• Task details:
Restate exactly, and only, the lines from the one containing "is -1.458 GPa." through the end of the entries, keeping both endpoints.

--- Material supplied ---

r²SCAN run on wurtzite AlN with La on 8.33% of the cation sites, (0001) film at 0% biaxial strain, one quasi-random Al44La4N48 cell (remark: not checked against measurements) finished: static relative permittivity ε_r normal to c at constant strain = 9.46, static dielectric constant along c at fixed strain = 11.35
r²SCAN run on an O vacancy near the interface of SiO2 on Si(111), 5.6 Å into the amorphous SiO2 from interface 2, at a site bonded to 2 Si, Fermi level at the VBM of Si, against O2 molecules (remark: one site in one model; not checked against measurements) finished: formation energy (q = +2) = 8.54 eV, formation energy (q = +1) = 8.02 eV, formation energy (q = 0) = 5.38 eV
B3LYP-D4/C-PCM run on aqueous Si(BH3⁻)(SiH3)(OH)-H, before any attack on the bond shown by the dash (remark: continuum solvation is poor at so high a charge) finished: Si-H bond distance (bond to the leaving group) = 1.510 Å
optB88-vdW//rev-vdW-DF2 run on reaction 3 Ir(C2H4)2Cp(g) + 5/2 Si2H6(g) → Ir3Si5(s) + 3 CpH(g) + 6 C2H4(g) + 6 H2(g) (remark: this method missed its lab check, putting depositions too far uphill) finished: ΔE_rxn (electronic) = -5.94 eV, thermodynamic driving force as ΔG of reaction at 200 °C, each gas at 1 bar = -12.10 eV, thermodynamic driving force as ΔG of reaction at 300 °C, each gas at 1 bar = -13.30 eV, thermodynamic driving force as ΔG of reaction at 400 °C, each gas at 1 bar = -14.49 eV
r²SCAN+rVV10 run on Cu(100) (clean surface), surface Cu atom (bonded to 8 Cu, and to N of the adsorbate; 0.1 Å above the adsorbate-free surface's top heavy atom) beside intact adsorbed pyridine, coverage 0.99 per nm² finished: lower end of the Cu–Cu bond-length range = 2.48 Å, Cu-Cu bond length (max) = 2.67 Å, substrate–adsorbate bond distance d(Cu–N) = 2.02 Å
rev-vdW-DF2 + harmonic transition-state theory run on indiffusion of atomic carbon at the aluminum/nickel-terminated NiAl(110) surface, 1.4 C atoms/nm², from its most stable site up to 2.15 Å deep to that 2.15 to 4.3 Å deep (remark: not checked against measurements; a whole plane shifted sideways, so it may depend on the slab's size) finished: log₁₀(k/s⁻¹) at 200 °C = 3.3, log₁₀(k/s⁻¹) at 300 °C = 5.0, log₁₀(k/s⁻¹) at 400 °C = 6.2
HSE06 on r²SCAN geometries run on a-In₂O₃, O atom (bonded to 4 In; 3.48 Å from the defect) at an O vacancy holding one H (charge +1; as H on metal; the missing O was bonded to 4 In; nearest metals In at 1.8 Å, In at 2.6 Å, In at 2.6 Å, In at 3.6 Å and In at 3.6 Å) (remark: such values missed their lab check; a learned potential made the glass; includes a lasting rearrangement of the glass) finished: oxygen-17 quadrupolar coupling C_Q = 2.84 MHz
r²SCAN-D4/SMD//B3LYP-D4 run on nucleophilic cleavage by F⁻ of the Si–N bond in the SiF₃-NHSiH₃ cluster model of Si3N4 in aqueous media, no further explicit waters, etchant at 1 mol/L, associative path (remark: this method missed its lab check; the change with temperature is unreliable; rough, as its top isn't a saddle; with so few waters the separated reactants lie too high, so the etchant seems too reactive; ωB97M-V's Si-N barriers are far below those from measured etch rates) finished: log10(k_Eyring/s⁻¹) per bond at 80 °C with 1 mol/L etchant = -18.5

According to HSE06, the (110) tetragonal Al₄Ni surface (I4/mmm, No. 139) (5.9 Å slab) (remark: doubtful: it includes the strain energy of another functional's geometry) has a surface energy of 1.37 J/m2.

According to B3PW91, Hg substituting for Zn in Be3ZnO4 (I-42m) (1 in 4) has a theoretical widest gap near the Fermi level of 4.833 eV and a theoretical gap between filled and empty levels of 4.833 eV.

According to HSE06, orthorhombic CrGaSe₃ (Cmc2₁, No. 36) has a largest spin moment on one atom of 3.167 μB.

According to PBEsol, IrIn2BiO8 (Cmmm) (remark: not the ground state) has a longitudinal speed of sound in a polycrystal of 5.452 km/s, a transverse speed of sound in a polycrystal of 2.775 km/s and an elastic Debye temperature of 396.5 K.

First-principles data

Formula  Space group  Method  Remark  Mixing energy relative to ZrNb3O6 and ZrTa3O6 in the R-3 structure [meV per atom]
Zr2TaNb5O12  P1, triclinic  HSE06  doubtful: it includes the strain energy of another functional's geometry  -2.401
Simulation summary

KInP2S7 (C2), -1.5% biaxial strain in the (001) plane | LDA | direction-averaged hole mass m_h (harmonic mean): 0.967 mₑ
orthorhombic SrBiO2I (Cmcm, no. 63) | r²SCAN | m_e*: 0.56 mₑ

First-principles data

* bare RuAl(110), surface Ru atom (bonded to H, 6 Al and 4 Ru, and to C of the adsorbate; level with the adsorbate-free surface's top heavy atom) beside reacted SiMe3(NHSiMe3) (split into C5H16NSi2 (on Ru) and CH3 (on Ru)), coverage 1.00 per nm²: RPBE ΔSCF on r2SCAN+rVV10 geometries (remark: its lab check passed, but had no case like this; other products may be lower) ΔEB(Ru 3d5/2) relative to the substrate line 0.13 eV
* non-crystalline InGaZnO4 with 6.9 surface OH groups per square nanometer, reaction C4H9S* → C4H8 + S* + H* at a full inhibitor layer of butanethiol (bound by BuSH + OH* → C4H9S* + H2O; 5.2 per nm²), slab cell with a surface area of 1.16 nm²: transition-state theory on rev-vdW-DF2//r2SCAN+rVV10 (remark: r2SCAN+rVV10 missed its lab check on layers' densities and losses; one patch of a glass that a learned potential made; other bonds change too; the loss may only thin the layer; the slab has a lower form; with estimated vibrations) log10(r_net / s⁻¹) per site at 150 °C, competing reactions neglected -7.9, log10(r_net / s⁻¹) per site at 250 °C, competing reactions neglected -3.9, log10(r_net / s⁻¹) per site at 350 °C, competing reactions neglected -1.2, log10(r_net / s⁻¹) per site at 450 °C, competing reactions neglected 0.8
* perovskite BaZrO3 with 2 Ca for Ba in 8 formula units, one quasi-random cell, stress-free, space group Pmm2, pseudocubic axes a ≤ b ≤ c, single domain at 0 K and fixed strain: DFT-PBEsol (remark: the same calculation in r2SCAN+rVV10 missed its lab check; the perovskite cell's tilts and polarity may come from its cation order; the cell is polar, so this may be a frozen ferroelectric's response) mean zero-frequency dielectric permittivity ε(0) 52.5, static dielectric tensor component εaa 60.4, total (electronic + ionic) dielectric constant along b 49.7, zero-frequency relative permittivity for E ∥ c 47.2
* fourth intermediate in the aqueous cleavage of the Si-O bond of Si(OSi(OH)3)F2-OSi(OH)3 (a cluster model of SiO2) by F⁻, 3 further explicit waters, etchant at 1 mol/L, associative path; at this point: adduct: ωB97M-V/SMD//B3LYP-D4 Wiberg bond order between the central Si and the leaving O 0.56, net atomic charge of the silicon centre from intrinsic atomic orbitals 1.94 e, q_IAO(leaving O) -1.04 e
Simulation summary

Crystal, System, Functional, Calculated band gap [eV], observed
B1 SrO, "(110) slab, 7.2 Å thick layer", HSE06@PBE, 3.18, bulk SrO (Fm-3m): band gap = 5.7 eV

Calculated properties

Formula	Space group	Method	Remark	Result
SiB3 (100) (Imma) covered by NaF (100) (Fm-3m)	-	r2SCAN+rVV10 with HSE06 band edges	-	valence offset (film less substrate) -4.36 eV; conduction offset (film less substrate) 2.28 eV
PbTi0.25Ge0.75O3–CaSnO3 heterointerface on SrTiO3(001)	-	a dielectric-dependent hybrid + SOC	this method failed a lab check: barrier for electrons	electron barrier from the first layer into the second 0.873 eV
PtSeS/PdS2 van der Waals heterostructure	-	r2SCAN+rVV10 with HSE06 band edges	this method failed a lab check: barrier for holes	hole barrier from the lower sheet into the upper 0.381 eV
Fm-3m CoSi2(110) on Fm-3m CaS(100)	-	r2SCAN+rVV10 with HSE06 band edges	this method failed a lab check: a barrier's change between two metals on one substrate	electron barrier 1.39 eV; hole barrier 2.00 eV
Lu2Ti4Ga3N3	Cmcm	DFT-PBEsol	-	bulk modulus 147 GPa
YPaC3	P4/nmm	DFT (r2SCAN)	-	calculated band gap 0.00 eV
RbC9	Cmme	DFT (r2SCAN)	-	density 2.49 g/cm³; energy above competing phases 0 meV/atom; cohesive energy 6.98 eV/atom; states at Fermi level 0.19 per eV per atom
Zr3Re3OsBe2	P4322	DFT (r2SCAN)	-	volume 15.9 Å³ per atom
SnO2 (110) (P42/mnm)/SrNiF6 (10-10) (R-3m) interface	-	r2SCAN+rVV10	-	work of separation 0.632 J/m²; shortest distance across 2.11 Å; interface dipole 0.219 eV
MgAl2O4 spinel	Fd-3m	hybrid DFT (HSE06)	-	calculated least direct gap 7.19 eV
GaAl5O9	P-3	DFT (r2SCAN)	the crystal is unstable	energy given off on taking up solid Ni 0.02 eV per Ni atom
Zn2Mn3Cr3VSbS8	P31m	DFT (r2SCAN)	-	formation energy -0.79 eV per atom
W (100) (Im-3m)/MoP (10-10) (P-6m2) interface	-	r2SCAN+rVV10	-	work of separation 5.91 J/m²; shortest distance across 2.42 Å; contact potential -1.22 eV
VN (100) contact to 1L WSe2	-	r2SCAN+rVV10	-	unrelaxed work of separation 0.573 J/m²; spacing 3.00 Å; work function of the contact 3.79 eV; change of vacuum level on adding the sheet 0.151 eV
CaCl2 (010) (Pnnm) covered by LiF (100) (Fm-3m), fit 3	-	r2SCAN+rVV10 with HSE06 band edges	-	valence offset (film less substrate) -2.79 eV; conduction offset (film less substrate) 2.01 eV
LaY2BiTa2O12	P2/c	DFT (r2SCAN)	-	volume 13.1 Å³ per atom
F-43m SiGe(110) on P21/m PbTi3O7(100)	-	r2SCAN+rVV10 with HSE06 band edges	-	valence offset (film less substrate) 2.80 eV; conduction offset (film less substrate) 0.525 eV
CuScO2 (10-10) (P63/mmc)/CaO2 (001) (I4/mmm) interface	-	r2SCAN+rVV10	-	work of separation 0.798 J/m²; shortest distance across 2.19 Å; interface dipole 1.02 eV
Rb2HgO2 (001) (I4/mmm)/Ge (110) (Fd-3m) interface, fit 4	-	r2SCAN+rVV10	-	work of separation 0.235 J/m²; shortest distance across 3.51 Å; interface dipole -1.78 eV
NH4NaLi2Lu3Be2F17	R3	DFT (r2SCAN)	-	volume 10.5 Å³ per atom
Au (111) (Fm-3m)/NbSb2 (001) (C2/m) interface	-	r2SCAN+rVV10	-	work of separation 2.41 J/m²; shortest distance across 2.70 Å; contact potential 1.55 eV
CaS (100) (Fm-3m)/ZnAl2Se4 (001) (I-4) interface, fit 2	-	r2SCAN+rVV10	-	work of separation 0.633 J/m²; shortest distance across 2.40 Å; interface dipole -2.54 eV
Ru5Si3 (010) (Pbam)/MgO (100) (Fm-3m)	-	r2SCAN+rVV10 with HSE06 band edges	this method failed a lab check: a barrier's change between two metals on one substrate	electron barrier 3.17 eV; hole barrier 3.52 eV
Cu (110) (Fm-3m)/ZrSi2 (010) (Cmcm) interface, fit 2	-	r2SCAN+rVV10	-	work of separation 3.83 J/m²; shortest distance across 2.38 Å; contact potential 1.22 eV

We ran DFT (PBE) on La₂TiVO₆ (P4/mmm, #123) and found that its formation energy from the elements is -3.06 eV atom⁻¹.

We ran PBE+D3(BJ) on Ga4Te3Se (P-6m2) and found that its formation energy from the elements is -0.35 eV atom⁻¹.

We ran DFT (PBEsol) on BaSrTi2O6 (Amm2) and found that its formation energy from the elements is -3.27 eV atom⁻¹.

When RuNiGeSi (Pmn2₁, #31) is calculated with WC (remark: doubtful: it includes the strain energy of another functional's geometry), the formation energy from the elements is -0.46 eV atom⁻¹.

We ran MACE-MPA-0 (machine-learned potential) on HoAgTe₂ (I4₁/amd, #141) and found that its formation energy from the elements is -0.86 eV atom⁻¹.

We ran DFT-LDA on Hf₃ZrN₂ (Immm, #71) (remark: doubtful: it includes the strain energy of another functional's geometry) and found that its formation energy from the elements is -1.66 eV atom⁻¹.

We ran PBE+U on CrSbCo₂O₆ (Cmcm, #63) and found that its formation energy from the elements is -1.56 eV atom⁻¹.

We ran DFT (PBE) on MoTiN₂ (R3m, #160) (remark: doubtful: it includes the strain energy of another functional's geometry) and found that its formation energy from the elements is -0.74 eV atom⁻¹.

We ran PET-OMat-S (machine-learned potential) on Ta₃Nb₂C₅ (C2/m, #12) and found that its formation energy from the elements is -0.60 eV atom⁻¹.

We ran DFT (PBEsol) on AuBiTe₂ (R3m, #160) and found that its formation energy from the elements is 0.01 eV atom⁻¹.

When Au₂HgInSn (P6̄m2, #187) is calculated with DFT (PBEsol), the formation energy from the elements is -0.15 eV atom⁻¹.

We ran optB86b-vdW on Hf₂ZrC₃ (I4/mmm, #139) and found that its formation energy from the elements is -1.05 eV atom⁻¹.

We ran SevenNet-l3i5 (machine-learned potential) on AuNi₂Sn (Fm3̄m, #225) and found that its formation energy from the elements is -0.11 eV atom⁻¹.

We ran DFT (PBE) on MnAlSn (P4/nmm, #129) and found that its formation energy from the elements is -0.08 eV atom⁻¹.

When PbCdSeTe (R3m, #160) is calculated with DFT (PBE), the formation energy from the elements is -0.42 eV atom⁻¹.

We ran r²SCAN+D3(BJ) on AlTaS₂Se₂ (Pm, #6) and found that its formation energy from the elements is -1.00 eV atom⁻¹.

We ran DFT (PBE) on InGa₆As₇ (R3m, #160) (remark: doubtful: it includes the strain energy of another functional's geometry) and found that its formation energy from the elements is -0.31 eV atom⁻¹.

Experimentally, BaCl2 (Pnma) has a formation enthalpy of -860.1 kJ/mol (298.15 K). When orthorhombic BaCl₂ (Pnma, #62) is calculated with PET-OMAD-S+D3(BJ) (machine-learned potential), the formation energy from the elements is -2.75 eV atom⁻¹.

We ran optB88-vdW on WV3SeTe7 (Pm) and found that its formation energy from the elements is -0.30 eV atom⁻¹.

We ran DFT (PBE) on Ca₂RuTaO₆ (P4/mmm, #123) and found that its formation energy from the elements is -2.54 eV atom⁻¹.

We ran DFT (PBE) on LaYAl₂O₆ (P4/mmm, #123) and found that its formation energy from the elements is -3.21 eV atom⁻¹.

We ran PBE+U on EuPdGa₃ (Cmcm, #63) and found that its formation energy from the elements is -0.63 eV atom⁻¹.

When HfTiTe₄ (P4̄m2, #115) is calculated with DFT (PBEsol) (remark: doubtful: it includes the strain energy of another functional's geometry), the formation energy from the elements is -0.38 eV atom⁻¹.

We ran SevenNet-l3i5 (machine-learned potential) on In₄AlN₅ (R3̄m, #166) and found that its formation energy from the elements is 0.06 eV atom⁻¹.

[HSE06] M'-LuTaO4 (P2/c, no. 13): calculated smallest direct band-gap energy E_g,dir = 6.07 eV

Task: estimate the r²SCAN result for uranium trisilicide (Pm-3m, No. 221).
Answer: maximum local magnetic moment 1.07 μB, volume magnetization μ0M 0.00 T, absolute DOS spin polarization at EF 0.0 % and ferromagnetic stabilization energy relative to the lowest competing magnetic order -34 meV per magnetic atom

{"formula": "(2×1)-reconstructed Si0.5Ge0.5(100) surface with one H bonded to each dimer atom and 1.6 HCl per nm² added afterward", "case": "recoil ejection of SiH2 from the surface, kick along the outward normal to the group SiH2 as a whole, which has 1 Si-Si and 1 Si-Ge bonds to the surface and whose Si lies 1.87 Å below the highest atom, 1.22 nm² cell at 0 K, one trajectory after a recoil of 5.673 eV", "xc": "r2SCAN molecular dynamics", "out-of-plane translational kinetic energy of the SiH2 group at time 8.95 fs [eV]": 4.80, "out-of-plane translational kinetic energy of the SiH2 group at time 19.46 fs [eV]": 3.04, "out-of-plane translational kinetic energy of the SiH2 group at time 33.43 fs [eV]": 1.39, "out-of-plane translational kinetic energy of the SiH2 group at time 52.35 fs [eV]": 0.58, "out-of-plane translational kinetic energy of the SiH2 group at time 85.35 fs [eV]": 0.26, "out-of-plane translational kinetic energy of the SiH2 group at time 131.55 fs [eV]": 0.14}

First-principles data

[r2SCAN] PtTe5 (space group P-3m1): bulk modulus = 22 GPa
[r2SCAN] CsDyZnTe3 (space group Cmcm): bulk modulus = 21 GPa
[r2SCAN] NiAs-type baria (space group #194): bulk modulus = 75 GPa; vs experiment: BaO (rock salt, Fm-3m): bulk modulus 72 GPa (280 K, adiabatic, Hill average of single-crystal constants, ultrasonic pulse)
[r2SCAN] Ti6Ni7 (space group I4/mmm): bulk modulus = 172 GPa
[r2SCAN] Ta₂Fe₃Be (space group #166): bulk modulus = 198 GPa
[r2SCAN] Sc₂ZrN₃ (space group #164): bulk modulus = 229 GPa
[PBEsol] Sn₄As₃ (space group #166): bulk modulus = 56 GPa
[r2SCAN] sulvanite-type copper vanadium telluride: bulk modulus = 34 GPa
[r²SCAN+rVV10] GdGaCl (space group #166): bulk modulus = 38 GPa
[r2SCAN] Cu₆TaNbS₈ (space group #115): bulk modulus = 43 GPa
[r2SCAN] Cu₆MnTaSe₈ (space group #216): bulk modulus = 37 GPa
[r2SCAN] Mg2Ir2Ge (space group Immm): bulk modulus = 132 GPa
With r2SCAN+D3(BJ)-ATM, we obtain for YInV$_{2}$O$_{8}$ [I$\bar{4}$, tetragonal] a lowest optical phonon at the zone centre (negative if imaginary) of 136.1 cm⁻¹, a mean electronic relative permittivity of 4.968, a long-wavelength refractive index (mean over directions) of 2.229 and a birefringence (extraordinary less ordinary index) of -0.113. Calculations on K$_{2}$GeH$_{6}$ [Fm$\bar{3}$m, cubic] (on the lattice of K2SiH6) with MACE-MPA-0 (machine-learned potential) yield a lowest optical phonon at the zone centre (negative if imaginary) of 109.2 cm⁻¹. Calculations on NbZrCN [R3m, rhombohedral] with DFT-PBEsol yield a lowest optical phonon at the zone centre (negative if imaginary) of 158.5 cm⁻¹. With DFT-r2SCAN, we obtain for Sc$_{6}$CoO$_{12}$ [R$\bar{3}$, rhombohedral] a lowest optical phonon at the zone centre (negative if imaginary) of 41.36 cm⁻¹. With PBEsol+D4, we obtain for Li$_{6}$OTe$_{2}$ [P$\bar{3}$m1, trigonal] a lowest optical phonon at the zone centre (negative if imaginary) of 94.05 cm⁻¹, a mean electronic relative permittivity of 6.095, a long-wavelength refractive index (mean over directions) of 2.469 and a birefringence (extraordinary less ordinary index) of 0.095. Calculations on GeSe$_{2}$ [R$\bar{3}$m, rhombohedral] (on the lattice of HfSe2) with HSE06+D3(BJ) yield a lowest optical phonon at the zone centre (negative if imaginary) of 96.48 cm⁻¹. With DFT-PBEsol, we obtain for VCo$_{2}$Zn [P4/mmm, tetragonal] (+1.5% shear strain between [110] and [001]) a lowest optical phonon at the zone centre (negative if imaginary) of 177.9 cm⁻¹. With DFT-PBEsol, we obtain for Al2AsSb [P-4m2] (+2.4% biaxial strain in the (001) plane, other dimensions held) a lowest optical phonon at the zone centre (negative if imaginary) of 80.11 cm⁻¹. Calculations on Al$_{5}$Sb$_{3}$As$_{2}$ [Cm, monoclinic] with DFT-PBEsol yield a lowest optical phonon at the zone centre (negative if imaginary) of 56.32 cm⁻¹. With DFT-PBEsol, we obtain for VSe [P6$_{3}$/mmc, hexagonal] (+2% uniaxial strain along [0001]) (remark: not the ground state) a lowest optical phonon at the zone centre (negative if imaginary) of 146.2 cm⁻¹. Calculations on BePbS2 [C2/m] with DFT-PBEsol yield a lowest optical phonon at the zone centre (negative if imaginary) of -249.9 cm⁻¹. With DFT-PBEsol, we obtain for Li2CdSiSe4 [I-42m] a lowest optical phonon at the zone centre (negative if imaginary) of 52.07 cm⁻¹, a mean electronic relative permittivity of 5.874 and a long-wavelength refractive index (mean over directions) of 2.424.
First-principles data

We ran DFT (PBEsol) on the Ta-Ti compound TaTi$_{2}$ [Fd$\bar{3}$m] (remark: without LO-TO splitting) and found that its maximum zone-center phonon frequency (no LO-TO splitting) is 353 cm⁻¹.
We ran HLE17 on AlCo3 [Pm-3m] and found that its magnetic moment per atom is 1.06 μ_B/atom.
When the Pt-Pd-Ni compound PtPdNi$_{2}$ [R$\bar{3}$m] (FM) is calculated with DFT (PBEsol), the formation energy per atom is 0.08 eV atom⁻¹.
When the Mg-Zr-Pd compound MgZrPd [P$\bar{6}$2m] is calculated with SevenNet-l3i5 (machine-learned potential), the lowest zone-centre optic mode frequency (negative when imaginary) is 53.05 cm⁻¹.
When WMo2VSe8 [P3m1] is calculated with PBEsol+SOC, the magnetic moment per atom is 0.07 μ_B/atom.
We ran HSE06 hybrid DFT on Y$_{3}$Sc$_{3}$Al$_{2}$N$_{8}$ (yttrium scandium aluminum nitride) [R3m] (uniaxially strained by +0.75% along [1$\bar{1}$00]) and found that its calculated band gap is 1.06 eV.
When MgMnO2 [P21/m] (+0.75% shear strain between [100] and [010]) is calculated with DFT (PBEsol), the highest spin magnetic moment among all atomic sites is 4.309 μ_B, the energy difference ΔE with respect to the unstrained lattice is 0.126 meV per atom and the shear stress is 0.539 GPa.
We ran DFT (PBEsol) on Li$_{2}$PtH$_{6}$ (lithium hexahydridoplatinate(IV)) [Fm$\bar{3}$m] (uniaxially strained by -2% along [110]) and found that its energy difference ΔE with respect to the unstrained lattice is 0.853 meV per atom and its uniaxial stress (tension positive) is -1.458 GPa.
Calculated properties

formula  symmetry  case  functional  remark  result
Ba4Nb2O9  P63/m  -  DFT-HSE06  -  magnetization M 0.00 μB/atom
A15 Nb3In(111) surface  -  -  DFT-r2SCAN  -  E_surf 2.00 J/m²
KNdCdTe3 (potassium neodymium cadmium telluride)  Cmcm  -  HSE06+D3  4f levels left out  calculated E_g (direct) 2.08 eV; calculated fundamental gap including spin–orbit effects 1.63 eV
Mg3Ag7In2  I4/mmm  (114) surface  DFT-r2SCAN  -  E_surf 0.92 J/m²
Ga2GeTe(110) surface  I-42d  -  the study of adsorption in HSE06+D4 (starting from r2SCAN+rVV10's structures)  -  energy change on hydrogen adsorption using the HSE06 hybrid functional with Grimme's D4 dispersion 0.13 eV
Zr6CoSb2 (zirconium cobalt antimonide)  P-62m  (10-10) face, NSP calculation  DFT-r2SCAN  -  E_surf 1.58 J/m²
Er4PSe3  Cmmm  -  DFT-r2SCAN  -  mean atomic volume 22.7 Å^3/atom
CaSnGeO5  P-1  -  DFT-HSE06  -  calculated E_g (direct) 4.54 eV
PrZrN2 (praseodymium zirconium nitride)  R-3m  -  DFT-r2SCAN  -  compression modulus 198 GPa
Ag2HgSiO4(010) surface  Fmm2  -  DFT-r2SCAN  -  adsorption energy E_ads of H2O on a surface metal or metalloid cation -1.14 eV; adsorption energy E_ads of NH3 on a surface metal or metalloid cation -1.32 eV; adsorption energy difference (H2O minus NH3) at a metal or metalloid cation site 0.19 eV
MgZnGeS4  I-4  -  DFT-r2SCAN  -  density 3.16 g/cm^3; signed distance to the hull of all other phases (positive above) 60 meV/atom; E_coh 3.57 eV per atom
Ba2RhAg intermetallic  P63/mmc  -  vdW-DF-cx  -  mean atomic volume 36.5 Å^3/atom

---

• Written solution:
We ran DFT (PBEsol) on Li$_{2}$PtH$_{6}$ (lithium hexahydridoplatinate(IV)) [Fm$\bar{3}$m] (uniaxially strained by -2% along [110]) and found that its energy difference ΔE with respect to the unstrained lattice is 0.853 meV per atom and its uniaxial stress (tension positive) is -1.458 GPa.
Calculated properties

formula  symmetry  case  functional  remark  result
Ba4Nb2O9  P63/m  -  DFT-HSE06  -  magnetization M 0.00 μB/atom
A15 Nb3In(111) surface  -  -  DFT-r2SCAN  -  E_surf 2.00 J/m²
KNdCdTe3 (potassium neodymium cadmium telluride)  Cmcm  -  HSE06+D3  4f levels left out  calculated E_g (direct) 2.08 eV; calculated fundamental gap including spin–orbit effects 1.63 eV
Mg3Ag7In2  I4/mmm  (114) surface  DFT-r2SCAN  -  E_surf 0.92 J/m²
Ga2GeTe(110) surface  I-42d  -  the study of adsorption in HSE06+D4 (starting from r2SCAN+rVV10's structures)  -  energy change on hydrogen adsorption using the HSE06 hybrid functional with Grimme's D4 dispersion 0.13 eV
Zr6CoSb2 (zirconium cobalt antimonide)  P-62m  (10-10) face, NSP calculation  DFT-r2SCAN  -  E_surf 1.58 J/m²
Er4PSe3  Cmmm  -  DFT-r2SCAN  -  mean atomic volume 22.7 Å^3/atom
CaSnGeO5  P-1  -  DFT-HSE06  -  calculated E_g (direct) 4.54 eV
PrZrN2 (praseodymium zirconium nitride)  R-3m  -  DFT-r2SCAN  -  compression modulus 198 GPa
Ag2HgSiO4(010) surface  Fmm2  -  DFT-r2SCAN  -  adsorption energy E_ads of H2O on a surface metal or metalloid cation -1.14 eV; adsorption energy E_ads of NH3 on a surface metal or metalloid cation -1.32 eV; adsorption energy difference (H2O minus NH3) at a metal or metalloid cation site 0.19 eV
MgZnGeS4  I-4  -  DFT-r2SCAN  -  density 3.16 g/cm^3; signed distance to the hull of all other phases (positive above) 60 meV/atom; E_coh 3.57 eV per atom
Ba2RhAg intermetallic  P63/mmc  -  vdW-DF-cx  -  mean atomic volume 36.5 Å^3/atom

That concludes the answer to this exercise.